§ TASK DIRECTIONS:
Find "host atoms 0.073" and "nearest neighbors -0.136" in the records below. Copy the lines holding them and every line between, exactly, and no others.

§ GIVEN RECORDS:
Simulation summary

formula; space group; case; theory; remark; result
La4CSe3; P2/c; neutral Se-on-C antisite, 32-atom cell; r2SCAN meta-GGA; -; "average outward displacement of the defect's nearest neighbors 0.245 Å; max. displacement of host atoms 0.313 Å"
Ti3TaC2; R-3m; neutral C vacancy (next to 2 Ta and 4 Ti), 24-atom cell; r2SCAN meta-GGA; -; "average outward displacement of the defect's nearest neighbors 0.007 Å; max. displacement of host atoms 0.058 Å"
MgZrGa2; P4/mmm; Mg_Ga^{0}, 32-atom cell; r2SCAN meta-GGA; -; "average outward displacement of the defect's nearest neighbors 0.016 Å; max. displacement of host atoms 0.073 Å"
BaMg2Sb2; C2/c; Mg_Sb^{0}, 40-atom cell; r2SCAN meta-GGA; -; "average outward displacement of the defect's nearest neighbors -0.060 Å; max. displacement of host atoms 0.854 Å"
V2CSi; P63/mmc; C_Si^{0}, 32-atom cell; r2SCAN meta-GGA; -; "average outward displacement of the defect's nearest neighbors -0.136 Å; max. displacement of host atoms 0.142 Å"
Ba6GaSb2; P31m; neutral Ga-on-Sb antisite, 27-atom cell; r2SCAN meta-GGA; -; "average outward displacement of the defect's nearest neighbors -0.054 Å; max. displacement of host atoms 0.131 Å"
Y5NiPb3; P63/mcm; Pb_Y^{0} (8-fold site), 36-atom cell; r2SCAN meta-GGA; -; "average outward displacement of the defect's nearest neighbors 0.034 Å; max. displacement of host atoms 0.132 Å"
SrIr4Zn8; C2/m; Ir_Zn^{0} (next to 4 Ir and 6 Zn), 26-atom cell; r2SCAN meta-GGA; -; "average outward displacement of the defect's nearest neighbors -0.021 Å; max. displacement of host atoms 0.098 Å"
HfCoGe; P4/nmm; V_Co^{0}, 24-atom cell; r2SCAN meta-GGA; -; "average outward displacement of the defect's nearest neighbors -0.025 Å; max. displacement of host atoms 0.138 Å"
FeVO4 (iron(III) vanadate); Imma; Vac_Fe^{0}, 24-atom cell; DFT (PBEsol); -; "average outward displacement of the defect's nearest neighbors 0.154 Å; max. displacement of host atoms 0.245 Å"
ZrFe10Si2; C2/m; V_Si^{0}, 26-atom cell; r2SCAN meta-GGA; -; "average outward displacement of the defect's nearest neighbors -0.025 Å; max. displacement of host atoms 0.123 Å"
In3PAsSb; Pm; P_As^{0} (site 2 of 2), 24-atom cell; r2SCAN meta-GGA; -; "average outward displacement of the defect's nearest neighbors -0.054 Å; max. displacement of host atoms 0.067 Å"
CaTiP2O8; C2/m; V_P^{0}, 36-atom cell; HSE06 hybrid DFT; -; "average outward displacement of the defect's nearest neighbors -0.318 Å; max. displacement of host atoms 1.590 Å"
Hf6Ir5Rh; P-1; V_Ir^{0} (next to 8 Hf, 4 Ir and 2 Rh), 24-atom cell; r2SCAN meta-GGA; -; "average outward displacement of the defect's nearest neighbors -0.004 Å; max. displacement of host atoms 0.142 Å"
Co6Ga5Al; Cmmm; V_Ga^{0} (site 2 of 3), 36-atom cell; r2SCAN meta-GGA; -; "average outward displacement of the defect's nearest neighbors 0.016 Å; max. displacement of host atoms 0.078 Å"
AgNiSO4F; P-1; V_F^{0}, 32-atom cell; r2SCAN meta-GGA; -; "average outward displacement of the defect's nearest neighbors -0.083 Å; max. displacement of host atoms 0.835 Å"
RbO8; P4/mmm; V_O^{0}, 36-atom cell; r²SCAN+D3(BJ); -; "average outward displacement of the defect's nearest neighbors -0.050 Å; max. displacement of host atoms 0.850 Å"
TaSn2; I4/mcm; V_Ta^{0}, 24-atom cell; r2SCAN meta-GGA; -; "average outward displacement of the defect's nearest neighbors 0.004 Å; max. displacement of host atoms 0.084 Å"
Pd2Ni12Ge7; P-6; Ni_Ge^{0} (site 1 of 3), 42-atom cell; r2SCAN meta-GGA; -; "average outward displacement of the defect's nearest neighbors -0.013 Å; max. displacement of host atoms 0.032 Å"
Sc3Hf4Zr4; P-1; V_Hf^{0} (next to 6 Hf, 1 Sc and 5 Zr), 44-atom cell; r2SCAN meta-GGA; -; "average outward displacement of the defect's nearest neighbors 0.053 Å; max. displacement of host atoms 0.105 Å"
Cu3VS2Te2; Cmm2; neutral vanadium-on-Te antisite, 32-atom cell; r2SCAN meta-GGA; -; "average outward displacement of the defect's nearest neighbors 0.010 Å; max. displacement of host atoms 0.155 Å"
Ni2GaGeO6; R3; V_Ni^{0} (site 1 of 2), 40-atom cell; r2SCAN meta-GGA; -; "average outward displacement of the defect's nearest neighbors 0.105 Å; max. displacement of host atoms 0.232 Å"
Sc8As4S3; C2/m; As_S^{0} (site 1 of 2), 30-atom cell; r2SCAN meta-GGA; -; "average outward displacement of the defect's nearest neighbors 0.015 Å; max. displacement of host atoms 0.025 Å"
Zr6FeAl2; P-62m; Al_Zr^{0} (14-fold site), 27-atom cell; DFT (PBEsol); doubtful: the result may have an error that comes from the set-up or the analysis; average outward displacement of the defect's nearest neighbors 0.007 Å
Ti5NbIr6; Immm; neutral Ti vacancy (next to 8 Ir, 2 Nb and 2 Ti), 24-atom cell; r2SCAN meta-GGA; -; "average outward displacement of the defect's nearest neighbors -0.038 Å; max. displacement of host atoms 0.365 Å"
WRhPtNi; I-4m2; V_Ni^{0}, 32-atom cell; r2SCAN meta-GGA; -; "average outward displacement of the defect's nearest neighbors -0.018 Å; max. displacement of host atoms 0.034 Å"
NbMoO4; I-4m2; Nb_Mo^{0}, 30-atom cell; r2SCAN meta-GGA; -; "average outward displacement of the defect's nearest neighbors -0.047 Å; max. displacement of host atoms 0.128 Å"
Y2PtZn3; Pmm2; neutral Zn vacancy (next to 3 Zn), 24-atom cell; r2SCAN meta-GGA; -; "average outward displacement of the defect's nearest neighbors 0.010 Å; max. displacement of host atoms 0.129 Å"
Zr6CN; P-31c; neutral N vacancy, 32-atom cell; r2SCAN meta-GGA; -; "average outward displacement of the defect's nearest neighbors 0.054 Å; max. displacement of host atoms 0.074 Å"
Ti6RuAlC4; P-6m2; V_Ti^{0} (site 3 of 3), 48-atom cell; r2SCAN meta-GGA; -; "average outward displacement of the defect's nearest neighbors 0.093 Å; max. displacement of host atoms 0.114 Å"
SrAg2Si2; I4/mmm; neutral Si vacancy, 25-atom cell; r2SCAN meta-GGA; -; "average outward displacement of the defect's nearest neighbors 0.127 Å; max. displacement of host atoms 0.148 Å"
NbPt3; I4/mmm; neutral Nb vacancy, 36-atom cell; r2SCAN meta-GGA; -; "average outward displacement of the defect's nearest neighbors -0.005 Å; max. displacement of host atoms 0.051 Å"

§ ANSWER SPACE:
MgZrGa2; P4/mmm; Mg_Ga^{0}, 32-atom cell; r2SCAN meta-GGA; -; "average outward displacement of the defect's nearest neighbors 0.016 Å; max. displacement of host atoms 0.073 Å"
BaMg2Sb2; C2/c; Mg_Sb^{0}, 40-atom cell; r2SCAN meta-GGA; -; "average outward displacement of the defect's nearest neighbors -0.060 Å; max. displacement of host atoms 0.854 Å"
V2CSi; P63/mmc; C_Si^{0}, 32-atom cell; r2SCAN meta-GGA; -; "average outward displacement of the defect's nearest neighbors -0.136 Å; max. displacement of host atoms 0.142 Å"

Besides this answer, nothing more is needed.